(TASK STATEMENT):
Below are the entries to work from; restate word for word the portion that opens with the line containing "Pb 5.653 -7.586 -15.382" and closes with the line containing "Bi -2.827 -7.463 -12.512", keeping both.

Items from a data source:

++++++

Relaxed point defects in PbBiO2Cl (Cmcm)

Each is one defect in a periodic cell, named by the atoms that it adds and removes. Nearby atoms may have rearranged, and its site needn't be the most stable one. Unless it was free, the lattice is the bulk crystal's, which may come from another functional.

One interstitial Bi atom (Bi13Cl12O24Pb12, charge +3), loosely relaxed in r2SCAN:
61
Lattice="0 0 -11.1839 8.4732 -6.2508 -5.592 -8.4732 -6.2508 -5.592" pbc="T T T"
Bi 0.059 -11.393 -20.985
Cl 0.03 -9.345 -18.185
O -4.174 -6.31 -16.794
O -1.468 -6.313 -16.788
O 7.125 -6.241 -16.759
O 4.167 -6.242 -16.733
Bi 0.371 -11.317 -15.387
Cl 2.845 -9.472 -15.384
Cl -2.819 -8.805 -15.367
Pb -5.703 -7.63 -15.377
Pb 0.055 -7.625 -15.377
Pb 5.647 -7.622 -15.382
Bi -2.82 -5.327 -15.376
Bi 2.765 -5.132 -15.374
O -4.173 -6.317 -13.962
O -1.469 -6.307 -13.962
O 1.487 -6.253 -13.975
O -7.138 -6.246 -13.973
O 4.167 -6.238 -14.011
O 7.129 -6.249 -14.031
Pb 5.667 -4.844 -12.958
Cl 0.032 -9.343 -12.584
Bi 2.813 -7.335 -12.579
Pb -5.585 -4.937 -12.605
Pb -0.06 -4.924 -12.608
Cl 2.81 -3.111 -12.57
Cl -2.834 -2.997 -12.649
Bi -2.821 -7.397 -12.546
O -7.029 -6.296 -11.195
O -4.157 -6.265 -11.172
O -1.492 -6.257 -11.176
O 1.386 -6.282 -11.207
O 7.216 -6.073 -11.194
O 4.102 -6.177 -11.144
Cl -2.821 -9.479 -9.785
Cl 2.893 -9.375 -9.785
Pb -5.579 -7.646 -9.786
Pb -0.075 -7.636 -9.788
Bi 5.657 -5.308 -9.797
Bi -2.826 -5.149 -9.785
Bi 2.472 -5.088 -9.791
Cl -0.007 -3.249 -9.786
O -7.033 -6.285 -8.38
O -4.156 -6.274 -8.398
O -1.492 -6.255 -8.395
O 1.391 -6.289 -8.38
O 4.107 -6.115 -8.393
O 7.212 -6.109 -8.432
Bi -2.82 -7.393 -7.023
Bi 2.813 -7.318 -6.997
Pb -5.587 -4.941 -6.973
Pb -0.059 -4.923 -6.966
Cl 2.799 -3.108 -6.994
Bi 0.006 -1.068 -6.979
Cl -2.832 -2.996 -6.931
Pb 5.637 -4.841 -6.632
O -7.139 -6.268 -5.608
O 1.485 -6.239 -5.605
Cl -0.114 -3.087 -4.2
Pb -2.901 -2.142 -4.205
Bi -0.003 -1.074 -1.431

One interstitial Bi atom (Bi13Cl12O24Pb12, charge +2, atomic moments summing to 0.8 μB), relaxed in r2SCAN:
61
Lattice="0 0 -11.1839 8.4732 -6.2508 -5.592 -8.4732 -6.2508 -5.592" pbc="T T T"
Bi 0.052 -11.363 -20.974
Cl 0.071 -9.302 -18.197
O -4.197 -6.412 -16.828
O -1.441 -6.426 -16.821
O 4.171 -6.227 -16.743
Bi 0.373 -11.264 -15.383
Cl 2.878 -9.465 -15.38
Cl -2.826 -9.025 -15.373
Pb -5.717 -7.67 -15.378
Pb 0.074 -7.677 -15.379
Pb 5.653 -7.586 -15.382
Bi -2.819 -5.509 -15.379
Bi 2.784 -5.116 -15.382
O -7.116 -6.217 -13.984
O 1.477 -6.229 -13.989
O 4.173 -6.217 -14.019
O 7.139 -6.224 -14.021
O -4.199 -6.42 -13.936
O -1.446 -6.42 -13.931
Pb 5.658 -4.805 -12.905
Cl 0.078 -9.301 -12.566
Bi 2.786 -7.281 -12.573
Pb -5.567 -4.943 -12.601
Pb -0.084 -4.947 -12.607
Cl 2.745 -3.055 -12.602
Cl -2.821 -2.941 -12.594
Bi -2.827 -7.463 -12.512
O 3.94 -5.961 -11.269
O 7.346 -5.982 -11.267
O -6.982 -6.259 -11.19
O -4.15 -6.273 -11.182
O -1.509 -6.277 -11.176
O 1.324 -6.252 -11.191
Cl -2.825 -9.454 -9.787
Cl 2.861 -9.297 -9.791
Pb -5.598 -7.636 -9.788
Pb -0.058 -7.63 -9.787
Bi 5.64 -5.756 -9.79
Bi -2.831 -5.163 -9.788
Bi 2.434 -4.998 -9.793
Cl -0.063 -3.213 -9.79
O -6.983 -6.252 -8.388
O -4.148 -6.284 -8.4
O -1.509 -6.266 -8.392
O 1.328 -6.257 -8.392
O 7.344 -5.984 -8.315
O 3.94 -5.945 -8.303
Bi -2.825 -7.462 -7.061
Bi 2.786 -7.279 -7.007
Pb -5.568 -4.947 -6.975
Pb -0.083 -4.946 -6.971
Cl 2.752 -3.049 -6.974
Cl -2.822 -2.937 -6.989
Bi 0.043 -1.039 -6.985
Pb 5.654 -4.804 -6.674
O -7.118 -6.228 -5.59
O 1.475 -6.22 -5.596
O 7.135 -6.215 -5.559
Cl -0.036 -3.026 -4.198
Pb -2.825 -2.45 -4.199
Bi 0.04 -1.036 -1.411

One interstitial Pb atom (Bi12Cl12O24Pb13, charge +4), loosely relaxed in r2SCAN:
61
Lattice="0 0 -11.1839 8.4732 -6.2508 -5.592 -8.4732 -6.2508 -5.592" pbc="T T T"
Bi 0.063 -11.37 -20.969
Cl 0.15 -9.286 -18.211
O -4.166 -6.431 -16.784
O -1.474 -6.425 -16.78
O -7.123 -6.278 -16.763
O 1.473 -6.265 -16.782
Bi 0.365 -11.165 -15.367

++++++

(THE COMPLETED TASK):
Pb 5.653 -7.586 -15.382
Bi -2.819 -5.509 -15.379
Bi 2.784 -5.116 -15.382
O -7.116 -6.217 -13.984
O 1.477 -6.229 -13.989
O 4.173 -6.217 -14.019
O 7.139 -6.224 -14.021
O -4.199 -6.42 -13.936
O -1.446 -6.42 -13.931
Pb 5.658 -4.805 -12.905
Cl 0.078 -9.301 -12.566
Bi 2.786 -7.281 -12.573
Pb -5.567 -4.943 -12.601
Pb -0.084 -4.947 -12.607
Cl 2.745 -3.055 -12.602
Cl -2.821 -2.941 -12.594
Bi -2.827 -7.463 -12.512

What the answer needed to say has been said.